**Exercise brief:** Your answer should be one number, the count of lines in the data that hold "thickness".

**Materials provided:**
Simulation summary

1. a free-standing (100) film of 5 cation layers cut from monoclinic (P21/c) Hf0.5Zr0.5O2, Hf and Zr in alternate planes, bare: r²SCAN+rVV10 (remark: not checked against measurements; the k-mesh can miss a band edge) ionisation energy (face with the higher vacuum level) 7.48 eV, ionisation energy (face with the lower vacuum level) 7.24 eV, electron affinity (face with the higher vacuum level) 3.45 eV, electron affinity (face with the lower vacuum level) 3.22 eV, calculated band gap (counting any surface states) 4.0 eV
2. m-HfO2 (111) slab in vacuum (P21/c, 5 cation layers), with 1 NH3 taken up on each face per 49 Å² cell: r²SCAN+rVV10 (remark: not checked against measurements; sensitive to the arrangement of H; the k-mesh can miss a band edge) ionisation energy (mean of both faces) 6.05 eV, electron affinity (mean of both faces) 1.40 eV, calculated band gap (counting any surface states) 4.7 eV
3. vacuum-separated ZrO2 (001) slab containing 8 cation planes and constructed from the non-centrosymmetric orthorhombic structure (space group Pca2_1), polar axis c, with 1 × (OH⁻ added on the positive face and H⁺ added on the negative face) per 27 Å² cell: r²SCAN+rVV10 (remark: the same calculation in HSE06 missed its lab check; sensitive to the arrangement of H; the k-mesh can miss a band edge) ionisation energy (from the bulk band edge, polarization's positive face) 6.83 eV, ionisation energy (from the bulk band edge, polarization's negative face) 6.70 eV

HfCuSi2 (100) (P4/nmm, tetragonal) (5.5-Å-thick slab) was studied in HSE, where its electron work function equals 4.38 eV.
The (010) surface of Y3Ru2Ge4 (C2/m) (4.3 Å film) was studied in HSE, where its electron work function equals 3.99 eV.
Within vdW-DF3-opt1, CaCuBi (10-10) (P-62m, hexagonal) (18.6-Å-thick slab) (remark: doubtful) is found to have an electron work function of 2.70 eV.
Within r²SCAN+rVV10, a sheet of Cr3CoTe8 (C2/m, monoclinic) (thickness 1 layer) is found to have an electron work function of 5.43 eV.
SmAgPb (10-10) (P63mc, hexagonal) (4.2-Å-thick slab) was studied in PBEsol+SOC, where its electron work function equals 3.93 eV.
Within GGA-PBEsol, the (11-20) surface of RhCo3Ni2 (P3m1) (7.6 Å film) is found to have an electron work function of 4.55 eV.
The (110) surface of AgCu9 (P4/mmm) (3.7 Å film) was studied in r²SCAN, where its electron work function equals 4.63 eV.
Within r²SCAN, a (110) film of CuAu5Sn4 (approx. thickness 12 Å, In instead of the outermost Sn) is found to have an electron work function of 4.39 eV.
BaAu3Ge (100) (I4mm, tetragonal) (4.7-Å-thick slab) was studied in HSE, where its electron work function equals 3.34 eV.
YPt3As (100) (I4mm, tetragonal) (10.0-Å-thick slab) was studied in MS-B86bl, where its electron work function equals 3.87 eV.
The (001) surface of europium orthochromite (EuCrO3) (8.0-Å-thick slab) was studied in GGA-PBEsol (remark: not the ground state; doubtful: a label or description may not fit the structure that was computed), where its electron work function equals 4.27 eV.
Within GGA-PBEsol, the (100) surface of Ti8ZnSb2 (C2/m) (13.5 Å film) is found to have an electron work function of 4.14 eV.
Within HSE, the (101) surface of SrNi4Ga2 (I4/mcm) (7.9 Å film) is found to have an electron work function of 3.29 eV.
Ca5LaN4 (010) (C2/m, monoclinic) (5.4-Å-thick slab) was studied in WC, where its electron work function equals 1.10 eV.
The (110) surface of Sc5Co4Ga (P4/mmm) (8.8 Å film) was studied in HSE (remark: doubtful), where its electron work function equals 3.91 eV.
A (001) film of Hf2Pd2Au (~10 Å thick, indexed on the ordered crystal's axes, outermost Au replaced by Ni) was studied in r²SCAN, where its electron work function equals 4.17 eV.
BaPdAg2 (10-10) (R-3m, rhombohedral) (8.0-Å-thick slab) was studied in DFT-LDA (remark: doubtful: the cells may differ in a second way, such as a distortion that only some of them made, so their differences needn't come from the stated change), where its electron work function equals 3.57 eV.
Sc4Pd2CuIn (10-10) (R-3m, rhombohedral) (6.8-Å-thick slab) was studied in HSE, where its electron work function equals 3.44 eV.
Rb2ZnGe (010) (Cmcm, orthorhombic) (15.7-Å-thick slab) was studied in r²SCAN, where its electron work function equals 2.41 eV.
The (110) surface of Ti5RhPd4 (P4/mmm) (8.0 Å film) was studied in HSE, where its electron work function equals 4.06 eV.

**Exercise result:** 2